◆ **Task directions**: Please copy out every line of the listing below in which the word "relaxed" appears.

-=-=-

Ru -5.352 -7.652 12.705
Ru 6.519 -7.525 12.748
Ru 1.785 -7.045 12.729
Ru 4.373 -6.079 12.733
Ru -0.421 -5.485 12.729
Ru 6.843 -4.699 12.705
Ru 9.372 -3.754 12.748
Ru 4.515 -3.25 12.744
Ru -0.373 -2.723 12.733
Ru 2.247 -1.647 12.744
Ru 4.053 -8.742 12.829
Ru -2.884 -6.584 12.793
Ru 9.047 -6.485 12.829
Ru 7.027 -2.016 12.793
Ru 2.083 -4.283 12.865
Mo -3.232 -7.916 15
Mo 2.268 -7.928 15.035
Mo 4.991 -7.882 15.046
Mo 7.729 -7.918 15.009
Mo -0.414 -7.815 15.035
Mo 1.317 -5.367 15.029
Mo 6.769 -5.432 15.014
Mo -1.415 -5.324 15.035
Mo 4.04 -5.251 15.029
Mo 9.545 -5.314 15.046
Mo 0.519 -2.761 15.029
Mo 5.887 -2.788 15
Mo 11.263 -2.821 15.014
Mo 3.182 -2.73 15.032
Mo 8.598 -2.745 15.009
Ta 4.547 -3.234 4.776
Ru 3.546 -4.628 6.433
Ru 6.258 -3.413 6.428
Ru 3.782 -1.686 6.431
Ru 5.658 -8.851 6.506
Ru 0.894 -8.361 6.492
Ru -3.875 -7.891 6.5
Ru 8.151 -7.736 6.504
Ru 3.394 -7.27 6.508
Ru -1.387 -6.783 6.507
Ru 5.908 -6.158 6.501
Ru 1.109 -5.65 6.503
Ru 8.4 -5 6.508
Ru -1.14 -4.044 6.505
Ru 1.302 -2.914 6.487
Ru 8.633 -2.292 6.5
Ru -0.924 -1.313 6.518
Ru 6.357 -10.287 8.515
Ru 4.079 -8.711 8.549
Ru -0.683 -8.225 8.527
Ru 6.584 -7.574 8.535
Ru 1.808 -7.077 8.524
Ru -2.964 -6.592 8.532
Ru 4.322 -5.979 8.542
Ru -0.465 -5.477 8.529
Ru 6.81 -4.842 8.533
Ru 2.025 -4.33 8.545
Ru -2.738 -3.892 8.543
Ru 9.315 -3.711 8.539
Ru 4.532 -3.247 8.526
Ru -0.257 -2.756 8.53
Ru 7.042 -2.077 8.542
Ru 2.226 -1.642 8.539
Ru 5.656 -8.852 10.641
Ru 0.879 -8.367 10.645
Ru -3.841 -7.89 10.603
Ru 8.151 -7.749 10.629
Ru 3.374 -7.273 10.64
Ru -1.366 -6.782 10.631
Ru 5.911 -6.096 10.645
Ru 1.144 -5.617 10.606
Ru 8.414 -5.014 10.635
Ru 3.623 -4.552 10.629
Ru -1.167 -4.061 10.647
Ru 10.919 -3.85 10.633
Ru 6.119 -3.355 10.593
Ru 8.62 -2.29 10.628
Ru 3.819 -1.82 10.586
Ru 1.316 -2.922 10.654
Mo 6.792 -9.205 17.245
Mo -2.302 -6.621 17.242
Mo 7.7 -4.057 17.245
Mo 4.982 -4.047 17.246
Mo 1.342 -1.471 17.247
Mo 4.076 -1.466 17.247
Mo 6.799 -1.48 17.242
Mo 4.067 -9.201 17.253
Mo 0.434 -6.618 17.275
Mo 3.156 -6.615 17.256
Mo 5.887 -6.627 17.256
Mo 8.61 -6.626 17.253
Mo 10.431 -4.054 17.255
Mo -0.471 -4.049 17.258
Mo 2.253 -4.043 17.261
Mo -3.208 -7.91 19.474
Mo -0.478 -7.907 19.468
Mo 2.253 -7.912 19.473
Mo 4.978 -7.909 19.473
Mo 7.706 -7.913 19.47
Mo -1.393 -5.335 19.472
Mo 1.34 -5.337 19.478
Mo 4.07 -5.334 19.471
Mo 6.795 -5.341 19.468
Mo 9.526 -5.336 19.473
Mo 0.433 -2.762 19.472
Mo 3.162 -2.76 19.471
Mo 5.888 -2.765 19.473
Mo 8.613 -2.766 19.469
Mo 11.341 -2.767 19.467
Mo 4.07 -9.197 21.701
Mo 6.797 -9.195 21.701
Mo -2.297 -6.625 21.699
Mo 0.43 -6.623 21.701
Mo 3.159 -6.624 21.704
Mo 5.887 -6.623 21.699
Mo 8.615 -6.623 21.701
Mo -0.479 -4.051 21.703
Mo 2.25 -4.051 21.701
Mo 4.98 -4.051 21.699
Mo 7.708 -4.051 21.701
Mo 10.436 -4.052 21.7
Mo 1.339 -1.476 21.7
Mo 4.068 -1.479 21.704
Mo 6.795 -1.479 21.698
Mo -3.208 -7.909 23.943
Mo -0.479 -7.911 23.943
Mo 2.25 -7.91 23.943
Mo 4.978 -7.912 23.944
Mo 7.707 -7.91 23.941
Mo -1.389 -5.338 23.943
Mo 1.341 -5.336 23.944
O 6.008 0.082 9.345
Zn 9.767 8.519 9.335
O 7.883 9.016 9.328
Ga 12.001 9.995 9.315
Zn 2.366 1.802 9.405
O 2.513 3.77 9.545
O 11.858 11.78 9.608
Zn 5.925 4.724 9.876
Zn 2.818 9.928 10.14
O 5.673 2.873 10.174
O 9.176 3.46 10.312
O 8.562 11.485 10.261
O 7.256 5.989 10.405
Zn 9.12 5.447 10.549
O 11.076 9.151 10.577
O 12.089 3.555 10.835
Zn 4.894 7.365 10.829
Zn 4.959 11.999 10.924
O 1.399 1.506 11.07
H 0.825 2.323 11.088
Ga 2.974 4.65 11.106
Zn 7.756 9.877 11.142
O 4.596 5.483 11.195
O 3.104 11.498 11.177
Zn 12.356 0.025 11.439
Ga 10.49 2.829 11.433
O 1.575 5.796 11.411
O 3.365 8.548 11.353
O 10.71 1.039 11.637
Zn 8.989 0.208 11.794
Ga 5.976 2.305 11.834
Zn 12.185 5.251 11.816
O 6.128 10.679 11.943
O 10.358 6.065 12.003
Zn 10.783 7.977 12.037
Zn 1.947 7.527 12.172
O 4.764 1.014 12.288
O 7.495 1.35 12.305
O 8.958 8.872 12.407

A periodic cell (Ga12HO78Zn60, charge +1), relaxed in r2SCAN:
151
Lattice="12.428 0 0 0 12.428 0 0 0 12.428" pbc="T T T"
Zn 2.919 1.627 0.065
Zn 4.76 9.341 0.127
O 5.799 7.657 0.169
O 3.177 3.574 0.365
O 0.159 8.114 0.398
O 9.776 3.462 0.609
Zn 5.836 5.641 0.564
O 0.596 11.57 0.58
O 6.221 3.599 0.7
Zn 2.642 11.421 0.685
Zn 6.561 12.18 0.728
Zn 7.547 7.795 0.948
O 8.669 11.744 1.098
Zn 8.017 2.77 1.204
Zn 9.451 5.381 1.226
O 0.006 4.9 1.305
Zn 0.172 9.822 1.317
Zn 1.888 4.623 1.354
Ga 9.208 10.04 1.36
O 7.7 5.966 1.6
O 2.285 6.858 1.638
O 3.804 10.086 1.665
O 2.51 0.711 1.759
Zn 0.278 6.811 1.889
Zn 0.577 0.523 2
Zn 4.672 3.519 1.959
Zn 11.189 3.551 1.968
O 10.836 10.01 2.146
O 8.002 9.106 2.37
O 5.12 5.36 2.483
Zn 2.749 8.655 2.477
O 6.287 12.298 2.633
O 12.206 2.166 2.767
Zn 8.297 0.146 2.896
O 8.027 2.134 3.017
Zn 5.037 10.866 2.993
Zn 3.441 6.058 3.088
O 1.077 9.447 3.099
O 2.446 4.35 3.229
O 10.01 4.626 3.201
Zn 6.858 5.537 3.366
O 11.687 7.028 3.425
Zn 3.248 1.141 3.468
O 4.696 2.493 3.648
Ga 11.056 10.9 3.716
O 0.085 12.084 3.743
Zn 6.319 1.479 3.94
Zn 0.921 3.305 3.952
O 3.567 7.735 3.993
Zn 11.181 1.183 4.108
Ga 7.644 8.939 4.099
O 3.519 11.71 4.112
O 9.761 12.156 4.07
Zn 8.895 3.334 4.318
Zn 1.594 10.958 4.261

W 9.504 -0.015 2.141
W 7.126 4.129 2.139
W 11.903 4.118 2.139
O 5.54 -1.369 3.243
O 3.182 -0.002 3.246
O 5.547 1.358 3.228
O 10.315 1.37 3.243
O 7.916 2.743 3.229
O 10.304 4.122 3.248
O 10.311 -1.377 3.273
O 7.927 -0.009 3.254
O 12.693 2.761 3.274
O 5.535 4.123 3.264
O 7.907 5.497 3.271
O 12.685 5.499 3.27
Al 9.507 2.739 4.248
Al 2.37 -1.374 4.297
Al 7.138 -1.37 4.274
Al 7.138 1.368 4.27
Al 11.894 1.374 4.274
Al 4.766 2.75 4.274
Al 9.499 5.483 4.273
Al 14.265 5.495 4.277
O 3.967 -1.376 5.298
O 8.711 -1.368 5.293
O 6.351 -0.001 5.277
O 11.1 0.011 5.303
O 3.983 1.374 5.271
O 8.721 1.38 5.273
O 6.339 2.73 5.282
O 11.101 2.756 5.3
O 8.715 4.098 5.275
O 13.461 4.124 5.318
O 6.335 5.482 5.317
O 11.096 5.481 5.303
W 4.763 0.01 6.407
W 9.495 0 6.405
W 7.14 4.105 6.407
W 11.884 4.118 6.405
O 3.241 -2.846 7.462
O 7.903 -2.752 7.529
O 5.54 -1.37 7.531
O 10.186 -1.378 7.468
O 7.908 0.012 7.516
O 12.732 0.112 7.463
O 5.56 1.38 7.519
O 10.3 1.371 7.53
O 7.919 2.728 7.522
O 12.677 2.769 7.523
O 10.317 4.104 7.525
O 15.066 4.116 7.529
Al 9.493 -2.757 8.546
Al 7.133 -1.36 8.545
Al 11.885 1.39 8.545

Cl in place of one O atom (Al16ClO47W8, charge +1), loosely relaxed in r2SCAN:
72
Lattice="9.5107 0 0 4.7553 8.2365 0 2.3777 -4.1182 8.5473" pbc="T T T"
Al 9.518 2.734 0.012
Al 4.796 2.774 0.002
Al 4.76 5.502 0
Al 9.554 5.463 0.013
O 6.364 -0.003 1.025
O 4.025 1.37 0.989
O 6.368 2.747 1.018
O 11.131 2.771 0.983
O 3.965 4.134 1.032
O 8.722 4.102 1.035
O 6.378 5.465 0.982
O 11.119 5.492 1.022
O 8.778 6.864 0.992
O 8.713 1.358 1.062
O 13.472 6.88 1.057
Cl 1.735 0.001 1.19
W 4.777 0 2.127
W 7.137 4.12 2.131
W 11.885 4.117 2.13
W 9.22 -0.002 2.288
O 5.536 1.373 3.246
O 12.658 2.738 3.227
O 5.549 4.133 3.221
O 10.302 4.105 3.233
O 7.906 5.496 3.241
O 5.531 -1.37 3.25
O 10.223 -1.333 3.269
O 3.217 0.003 3.284
O 7.766 0 3.339
O 10.217 1.331 3.272
O 7.893 2.749 3.268
O 12.644 5.493 3.256
Al 4.735 2.756 4.228
Al 2.371 -1.37 4.271
Al 11.866 1.37 4.261
Al 9.491 2.747 4.285
Al 9.49 5.484 4.26
Al 14.245 5.484 4.254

-=-=-

◆ **Written answer**:
A periodic cell (Ga12HO78Zn60, charge +1), relaxed in r2SCAN:
Cl in place of one O atom (Al16ClO47W8, charge +1), loosely relaxed in r2SCAN:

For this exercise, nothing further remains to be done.